» Exercise brief
Every line of the entries below from the one containing "energy 1.75 J/m²" to the one containing "0.365 states/eV per atom", both ends included, must be written out exactly. No other line belongs in the answer.

» Data shown
---+---

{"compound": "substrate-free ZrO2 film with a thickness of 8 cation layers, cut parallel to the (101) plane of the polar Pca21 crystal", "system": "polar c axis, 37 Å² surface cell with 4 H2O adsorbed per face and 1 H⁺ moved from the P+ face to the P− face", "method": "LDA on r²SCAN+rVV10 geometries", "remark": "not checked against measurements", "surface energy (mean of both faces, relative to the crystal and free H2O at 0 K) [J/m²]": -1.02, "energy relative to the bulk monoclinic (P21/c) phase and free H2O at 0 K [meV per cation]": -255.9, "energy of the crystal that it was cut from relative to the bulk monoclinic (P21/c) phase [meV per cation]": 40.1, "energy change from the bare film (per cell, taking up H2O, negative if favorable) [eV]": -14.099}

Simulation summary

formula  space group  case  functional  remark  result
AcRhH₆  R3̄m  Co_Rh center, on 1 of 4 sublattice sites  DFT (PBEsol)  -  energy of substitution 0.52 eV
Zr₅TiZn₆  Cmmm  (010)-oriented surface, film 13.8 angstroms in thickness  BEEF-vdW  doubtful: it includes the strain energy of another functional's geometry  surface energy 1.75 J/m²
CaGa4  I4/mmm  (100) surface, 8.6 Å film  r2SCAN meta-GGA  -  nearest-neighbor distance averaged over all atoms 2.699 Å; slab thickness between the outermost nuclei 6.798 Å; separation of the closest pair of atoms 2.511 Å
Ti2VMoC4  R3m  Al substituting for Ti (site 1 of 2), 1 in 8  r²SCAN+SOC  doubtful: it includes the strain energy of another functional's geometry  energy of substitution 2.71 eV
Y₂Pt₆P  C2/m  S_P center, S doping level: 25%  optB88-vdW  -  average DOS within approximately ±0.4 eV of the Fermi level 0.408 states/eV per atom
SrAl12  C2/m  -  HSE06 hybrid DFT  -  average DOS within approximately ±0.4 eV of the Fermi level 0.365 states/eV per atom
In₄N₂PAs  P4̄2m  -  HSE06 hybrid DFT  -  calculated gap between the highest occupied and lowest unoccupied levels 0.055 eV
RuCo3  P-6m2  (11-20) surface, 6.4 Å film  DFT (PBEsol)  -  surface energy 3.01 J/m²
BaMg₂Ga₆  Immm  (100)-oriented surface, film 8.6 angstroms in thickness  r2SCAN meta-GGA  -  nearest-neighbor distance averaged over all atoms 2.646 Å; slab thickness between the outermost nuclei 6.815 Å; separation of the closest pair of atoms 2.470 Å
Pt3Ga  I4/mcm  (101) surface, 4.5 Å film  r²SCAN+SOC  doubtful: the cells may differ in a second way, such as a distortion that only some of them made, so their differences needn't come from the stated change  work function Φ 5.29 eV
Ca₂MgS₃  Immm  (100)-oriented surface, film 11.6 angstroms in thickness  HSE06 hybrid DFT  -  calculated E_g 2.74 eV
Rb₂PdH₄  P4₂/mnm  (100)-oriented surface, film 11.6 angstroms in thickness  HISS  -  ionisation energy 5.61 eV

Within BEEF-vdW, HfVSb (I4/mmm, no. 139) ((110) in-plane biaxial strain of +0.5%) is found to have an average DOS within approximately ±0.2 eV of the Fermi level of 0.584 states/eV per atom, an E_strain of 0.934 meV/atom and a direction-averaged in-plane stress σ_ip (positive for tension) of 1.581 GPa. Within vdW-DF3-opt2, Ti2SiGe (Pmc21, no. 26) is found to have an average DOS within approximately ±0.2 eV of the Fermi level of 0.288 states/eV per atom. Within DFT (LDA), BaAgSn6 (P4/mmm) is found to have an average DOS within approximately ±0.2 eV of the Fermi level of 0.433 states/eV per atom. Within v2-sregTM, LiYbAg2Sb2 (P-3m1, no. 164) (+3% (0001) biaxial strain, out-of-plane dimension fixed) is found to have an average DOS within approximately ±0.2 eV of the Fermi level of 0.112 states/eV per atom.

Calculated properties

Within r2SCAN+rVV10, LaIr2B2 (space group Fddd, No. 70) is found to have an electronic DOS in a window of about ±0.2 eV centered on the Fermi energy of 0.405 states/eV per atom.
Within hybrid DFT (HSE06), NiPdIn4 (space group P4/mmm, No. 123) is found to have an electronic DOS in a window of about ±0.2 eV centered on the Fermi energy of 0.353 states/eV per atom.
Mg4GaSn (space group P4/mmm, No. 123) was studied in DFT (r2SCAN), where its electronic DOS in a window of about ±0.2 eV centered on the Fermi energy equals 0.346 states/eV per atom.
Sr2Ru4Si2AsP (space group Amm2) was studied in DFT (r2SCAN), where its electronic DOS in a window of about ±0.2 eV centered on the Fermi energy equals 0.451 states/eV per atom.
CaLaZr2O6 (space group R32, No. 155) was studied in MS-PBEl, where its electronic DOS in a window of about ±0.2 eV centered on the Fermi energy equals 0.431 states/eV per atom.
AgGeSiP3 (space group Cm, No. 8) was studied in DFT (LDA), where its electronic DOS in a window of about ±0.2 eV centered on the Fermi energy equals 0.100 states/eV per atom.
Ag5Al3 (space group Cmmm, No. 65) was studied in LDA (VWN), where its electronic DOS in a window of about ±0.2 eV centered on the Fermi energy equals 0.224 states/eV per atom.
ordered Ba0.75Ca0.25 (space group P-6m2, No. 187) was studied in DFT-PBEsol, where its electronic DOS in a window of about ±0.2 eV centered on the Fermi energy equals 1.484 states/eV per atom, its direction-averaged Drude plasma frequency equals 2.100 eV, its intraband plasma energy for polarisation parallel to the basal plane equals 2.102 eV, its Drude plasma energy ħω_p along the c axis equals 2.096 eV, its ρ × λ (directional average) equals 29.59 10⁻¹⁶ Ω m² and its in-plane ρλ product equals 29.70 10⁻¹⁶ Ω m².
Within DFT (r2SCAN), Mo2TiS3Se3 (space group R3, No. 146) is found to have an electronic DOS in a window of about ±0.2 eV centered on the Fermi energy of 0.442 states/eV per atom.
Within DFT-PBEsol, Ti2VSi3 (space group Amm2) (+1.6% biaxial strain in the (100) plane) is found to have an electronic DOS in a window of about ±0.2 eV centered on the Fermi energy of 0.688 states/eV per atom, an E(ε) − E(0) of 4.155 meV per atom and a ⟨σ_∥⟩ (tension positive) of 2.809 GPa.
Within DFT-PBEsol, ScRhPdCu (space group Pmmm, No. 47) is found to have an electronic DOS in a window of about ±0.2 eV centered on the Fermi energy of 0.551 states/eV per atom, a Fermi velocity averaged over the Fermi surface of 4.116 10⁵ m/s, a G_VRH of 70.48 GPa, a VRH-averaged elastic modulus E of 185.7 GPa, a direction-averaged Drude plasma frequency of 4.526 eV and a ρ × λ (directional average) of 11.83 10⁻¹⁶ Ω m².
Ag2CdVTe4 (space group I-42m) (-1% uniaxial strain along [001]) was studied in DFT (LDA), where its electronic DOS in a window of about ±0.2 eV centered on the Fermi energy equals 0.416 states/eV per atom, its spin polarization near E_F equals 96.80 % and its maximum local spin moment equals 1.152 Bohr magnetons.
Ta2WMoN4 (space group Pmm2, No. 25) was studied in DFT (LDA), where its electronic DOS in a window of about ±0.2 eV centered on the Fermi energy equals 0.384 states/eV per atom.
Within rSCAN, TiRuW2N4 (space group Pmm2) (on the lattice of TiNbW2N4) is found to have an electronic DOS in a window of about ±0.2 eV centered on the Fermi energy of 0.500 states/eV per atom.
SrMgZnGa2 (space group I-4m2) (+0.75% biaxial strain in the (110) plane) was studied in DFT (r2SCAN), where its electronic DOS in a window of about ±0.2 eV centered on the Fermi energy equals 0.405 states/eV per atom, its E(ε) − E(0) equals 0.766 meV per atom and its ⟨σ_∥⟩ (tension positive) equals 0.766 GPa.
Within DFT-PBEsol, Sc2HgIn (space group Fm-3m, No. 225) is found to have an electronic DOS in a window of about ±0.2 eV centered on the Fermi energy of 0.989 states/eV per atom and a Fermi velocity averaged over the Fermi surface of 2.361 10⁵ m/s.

---+---

» Answer to the exercise
Zr₅TiZn₆  Cmmm  (010)-oriented surface, film 13.8 angstroms in thickness  BEEF-vdW  doubtful: it includes the strain energy of another functional's geometry  surface energy 1.75 J/m²
CaGa4  I4/mmm  (100) surface, 8.6 Å film  r2SCAN meta-GGA  -  nearest-neighbor distance averaged over all atoms 2.699 Å; slab thickness between the outermost nuclei 6.798 Å; separation of the closest pair of atoms 2.511 Å
Ti2VMoC4  R3m  Al substituting for Ti (site 1 of 2), 1 in 8  r²SCAN+SOC  doubtful: it includes the strain energy of another functional's geometry  energy of substitution 2.71 eV
Y₂Pt₆P  C2/m  S_P center, S doping level: 25%  optB88-vdW  -  average DOS within approximately ±0.4 eV of the Fermi level 0.408 states/eV per atom
SrAl12  C2/m  -  HSE06 hybrid DFT  -  average DOS within approximately ±0.4 eV of the Fermi level 0.365 states/eV per atom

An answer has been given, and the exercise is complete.